Task description: List every line in this data where the string "least" occurs.

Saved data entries
※

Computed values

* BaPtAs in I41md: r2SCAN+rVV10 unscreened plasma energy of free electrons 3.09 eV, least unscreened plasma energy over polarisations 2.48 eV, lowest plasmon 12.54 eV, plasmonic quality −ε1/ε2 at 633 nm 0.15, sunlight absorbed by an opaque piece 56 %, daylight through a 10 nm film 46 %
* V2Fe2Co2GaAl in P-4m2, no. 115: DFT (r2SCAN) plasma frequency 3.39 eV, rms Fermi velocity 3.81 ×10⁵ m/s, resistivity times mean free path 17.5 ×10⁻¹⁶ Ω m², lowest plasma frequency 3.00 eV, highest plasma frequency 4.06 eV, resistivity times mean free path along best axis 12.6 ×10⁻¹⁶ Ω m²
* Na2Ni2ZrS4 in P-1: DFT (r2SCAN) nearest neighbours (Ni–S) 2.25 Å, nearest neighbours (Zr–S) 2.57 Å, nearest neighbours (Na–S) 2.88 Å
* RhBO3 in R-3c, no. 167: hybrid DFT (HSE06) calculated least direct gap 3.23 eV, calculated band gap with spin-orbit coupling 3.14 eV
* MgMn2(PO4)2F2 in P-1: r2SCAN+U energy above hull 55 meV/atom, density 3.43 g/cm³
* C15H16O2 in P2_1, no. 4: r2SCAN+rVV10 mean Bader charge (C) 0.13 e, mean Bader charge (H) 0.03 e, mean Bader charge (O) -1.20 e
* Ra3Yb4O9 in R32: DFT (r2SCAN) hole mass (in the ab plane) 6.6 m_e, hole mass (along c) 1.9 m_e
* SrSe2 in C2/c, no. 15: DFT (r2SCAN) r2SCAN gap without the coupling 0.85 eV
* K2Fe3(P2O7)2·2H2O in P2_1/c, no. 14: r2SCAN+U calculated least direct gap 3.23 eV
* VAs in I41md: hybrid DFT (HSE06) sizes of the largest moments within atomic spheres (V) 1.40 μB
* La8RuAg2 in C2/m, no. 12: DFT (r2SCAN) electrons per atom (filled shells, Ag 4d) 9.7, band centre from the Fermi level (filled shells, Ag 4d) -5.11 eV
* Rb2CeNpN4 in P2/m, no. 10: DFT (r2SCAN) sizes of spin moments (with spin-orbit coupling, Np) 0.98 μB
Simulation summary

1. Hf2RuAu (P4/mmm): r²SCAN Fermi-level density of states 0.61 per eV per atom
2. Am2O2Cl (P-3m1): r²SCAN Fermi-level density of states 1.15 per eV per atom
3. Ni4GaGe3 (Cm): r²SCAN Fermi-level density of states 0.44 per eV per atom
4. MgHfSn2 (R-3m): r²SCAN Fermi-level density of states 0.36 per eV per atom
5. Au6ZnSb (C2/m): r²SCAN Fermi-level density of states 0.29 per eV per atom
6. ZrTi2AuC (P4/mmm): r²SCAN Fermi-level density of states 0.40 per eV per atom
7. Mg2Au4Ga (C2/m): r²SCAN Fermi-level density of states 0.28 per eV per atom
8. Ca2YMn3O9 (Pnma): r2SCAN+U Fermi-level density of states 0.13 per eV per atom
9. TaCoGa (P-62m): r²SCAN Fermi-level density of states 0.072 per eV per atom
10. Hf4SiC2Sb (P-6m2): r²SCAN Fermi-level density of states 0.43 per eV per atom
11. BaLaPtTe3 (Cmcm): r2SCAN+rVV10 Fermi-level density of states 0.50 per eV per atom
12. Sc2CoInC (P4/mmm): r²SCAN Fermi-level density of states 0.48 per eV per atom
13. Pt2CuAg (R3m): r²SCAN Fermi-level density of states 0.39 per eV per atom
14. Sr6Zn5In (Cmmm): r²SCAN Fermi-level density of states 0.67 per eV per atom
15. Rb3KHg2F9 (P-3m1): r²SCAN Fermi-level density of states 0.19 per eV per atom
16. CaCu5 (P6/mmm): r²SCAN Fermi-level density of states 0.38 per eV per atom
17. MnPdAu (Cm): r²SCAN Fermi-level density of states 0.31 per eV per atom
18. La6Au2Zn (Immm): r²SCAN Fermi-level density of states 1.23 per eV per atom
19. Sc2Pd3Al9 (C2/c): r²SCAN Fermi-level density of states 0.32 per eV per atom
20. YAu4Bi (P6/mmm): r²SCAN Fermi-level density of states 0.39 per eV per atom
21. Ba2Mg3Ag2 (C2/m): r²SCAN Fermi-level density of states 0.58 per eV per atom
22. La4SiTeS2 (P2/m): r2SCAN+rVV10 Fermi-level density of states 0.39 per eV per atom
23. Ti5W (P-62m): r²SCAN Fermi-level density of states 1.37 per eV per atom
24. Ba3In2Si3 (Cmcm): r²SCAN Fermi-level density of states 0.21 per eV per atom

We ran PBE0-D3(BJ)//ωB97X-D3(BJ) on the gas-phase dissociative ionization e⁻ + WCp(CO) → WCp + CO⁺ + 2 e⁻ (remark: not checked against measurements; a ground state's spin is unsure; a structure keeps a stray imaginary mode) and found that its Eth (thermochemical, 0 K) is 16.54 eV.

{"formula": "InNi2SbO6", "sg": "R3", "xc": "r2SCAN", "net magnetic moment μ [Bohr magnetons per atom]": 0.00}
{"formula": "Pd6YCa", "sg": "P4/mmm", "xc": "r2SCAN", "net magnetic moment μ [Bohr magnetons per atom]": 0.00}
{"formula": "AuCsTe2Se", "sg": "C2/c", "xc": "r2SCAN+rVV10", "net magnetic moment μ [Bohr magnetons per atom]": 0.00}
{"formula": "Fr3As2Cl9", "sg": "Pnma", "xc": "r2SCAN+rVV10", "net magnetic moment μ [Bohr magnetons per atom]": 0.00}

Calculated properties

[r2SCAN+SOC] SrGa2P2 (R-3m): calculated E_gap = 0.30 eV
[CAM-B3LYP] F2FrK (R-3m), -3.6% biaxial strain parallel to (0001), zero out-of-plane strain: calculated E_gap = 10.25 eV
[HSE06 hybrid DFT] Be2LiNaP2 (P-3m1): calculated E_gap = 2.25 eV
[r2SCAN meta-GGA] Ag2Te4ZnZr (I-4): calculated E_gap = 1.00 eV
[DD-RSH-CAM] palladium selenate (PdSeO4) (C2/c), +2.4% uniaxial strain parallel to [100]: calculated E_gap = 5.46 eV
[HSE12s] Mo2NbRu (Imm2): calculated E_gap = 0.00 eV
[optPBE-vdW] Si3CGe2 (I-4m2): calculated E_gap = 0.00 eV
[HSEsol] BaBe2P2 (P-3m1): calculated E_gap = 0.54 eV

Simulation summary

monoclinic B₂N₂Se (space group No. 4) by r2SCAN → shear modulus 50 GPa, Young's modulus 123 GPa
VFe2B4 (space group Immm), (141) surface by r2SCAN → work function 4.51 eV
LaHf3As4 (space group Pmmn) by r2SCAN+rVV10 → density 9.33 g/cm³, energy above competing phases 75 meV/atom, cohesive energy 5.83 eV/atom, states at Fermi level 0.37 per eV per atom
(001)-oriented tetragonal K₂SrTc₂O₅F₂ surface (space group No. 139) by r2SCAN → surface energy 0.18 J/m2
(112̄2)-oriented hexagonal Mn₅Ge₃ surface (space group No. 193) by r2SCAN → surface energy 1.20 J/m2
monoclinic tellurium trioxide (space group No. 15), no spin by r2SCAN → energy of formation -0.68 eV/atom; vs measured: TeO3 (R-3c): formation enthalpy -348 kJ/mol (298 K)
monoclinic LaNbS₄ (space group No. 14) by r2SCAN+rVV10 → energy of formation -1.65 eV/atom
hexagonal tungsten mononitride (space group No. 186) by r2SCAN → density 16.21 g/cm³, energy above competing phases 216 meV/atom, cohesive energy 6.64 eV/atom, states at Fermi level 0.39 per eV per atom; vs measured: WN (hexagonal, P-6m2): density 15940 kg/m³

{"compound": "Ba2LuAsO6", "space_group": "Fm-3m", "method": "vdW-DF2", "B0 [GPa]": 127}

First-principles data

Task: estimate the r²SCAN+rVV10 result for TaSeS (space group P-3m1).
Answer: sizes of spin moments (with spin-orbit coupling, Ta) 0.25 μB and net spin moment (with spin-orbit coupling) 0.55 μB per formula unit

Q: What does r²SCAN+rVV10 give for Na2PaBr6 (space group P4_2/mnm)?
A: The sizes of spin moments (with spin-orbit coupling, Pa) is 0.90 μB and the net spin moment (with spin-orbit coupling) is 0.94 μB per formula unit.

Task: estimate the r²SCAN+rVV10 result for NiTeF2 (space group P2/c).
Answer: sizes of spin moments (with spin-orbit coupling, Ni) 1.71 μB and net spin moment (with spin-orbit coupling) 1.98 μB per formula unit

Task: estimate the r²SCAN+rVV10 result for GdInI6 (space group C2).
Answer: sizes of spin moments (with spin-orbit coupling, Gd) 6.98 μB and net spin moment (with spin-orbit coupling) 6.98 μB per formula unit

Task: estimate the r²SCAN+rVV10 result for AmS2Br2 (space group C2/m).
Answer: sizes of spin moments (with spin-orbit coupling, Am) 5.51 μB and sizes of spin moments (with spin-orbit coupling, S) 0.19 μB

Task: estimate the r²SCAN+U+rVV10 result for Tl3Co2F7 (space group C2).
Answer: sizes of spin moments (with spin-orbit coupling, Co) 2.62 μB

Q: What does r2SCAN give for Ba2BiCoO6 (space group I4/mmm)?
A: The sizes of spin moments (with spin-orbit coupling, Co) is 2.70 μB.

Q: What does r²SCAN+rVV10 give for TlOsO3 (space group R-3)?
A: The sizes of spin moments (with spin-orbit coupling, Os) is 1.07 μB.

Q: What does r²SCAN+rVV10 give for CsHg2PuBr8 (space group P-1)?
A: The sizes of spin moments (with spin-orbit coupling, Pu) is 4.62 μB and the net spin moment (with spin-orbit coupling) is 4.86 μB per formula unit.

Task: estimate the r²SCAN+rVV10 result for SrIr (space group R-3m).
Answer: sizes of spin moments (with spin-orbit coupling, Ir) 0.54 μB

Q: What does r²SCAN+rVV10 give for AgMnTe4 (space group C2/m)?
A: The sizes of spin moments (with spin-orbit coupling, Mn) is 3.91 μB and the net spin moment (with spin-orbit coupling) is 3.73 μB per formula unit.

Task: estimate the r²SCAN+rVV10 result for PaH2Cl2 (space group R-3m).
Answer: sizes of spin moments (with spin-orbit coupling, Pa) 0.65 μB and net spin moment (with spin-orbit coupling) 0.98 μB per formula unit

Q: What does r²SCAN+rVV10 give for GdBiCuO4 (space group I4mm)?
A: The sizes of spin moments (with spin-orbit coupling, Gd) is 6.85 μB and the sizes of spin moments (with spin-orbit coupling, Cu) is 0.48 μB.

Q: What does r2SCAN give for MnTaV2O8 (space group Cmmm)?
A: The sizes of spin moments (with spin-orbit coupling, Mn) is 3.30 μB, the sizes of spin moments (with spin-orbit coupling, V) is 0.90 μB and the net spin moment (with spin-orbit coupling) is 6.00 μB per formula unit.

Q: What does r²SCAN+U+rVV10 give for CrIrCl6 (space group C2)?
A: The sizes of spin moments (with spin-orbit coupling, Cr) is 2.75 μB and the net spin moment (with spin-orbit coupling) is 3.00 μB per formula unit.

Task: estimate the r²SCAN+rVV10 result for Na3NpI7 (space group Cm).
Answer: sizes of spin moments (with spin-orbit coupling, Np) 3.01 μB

※

Your solution:
* BaPtAs in I41md: r2SCAN+rVV10 unscreened plasma energy of free electrons 3.09 eV, least unscreened plasma energy over polarisations 2.48 eV, lowest plasmon 12.54 eV, plasmonic quality −ε1/ε2 at 633 nm 0.15, sunlight absorbed by an opaque piece 56 %, daylight through a 10 nm film 46 %
* RhBO3 in R-3c, no. 167: hybrid DFT (HSE06) calculated least direct gap 3.23 eV, calculated band gap with spin-orbit coupling 3.14 eV
* K2Fe3(P2O7)2·2H2O in P2_1/c, no. 14: r2SCAN+U calculated least direct gap 3.23 eV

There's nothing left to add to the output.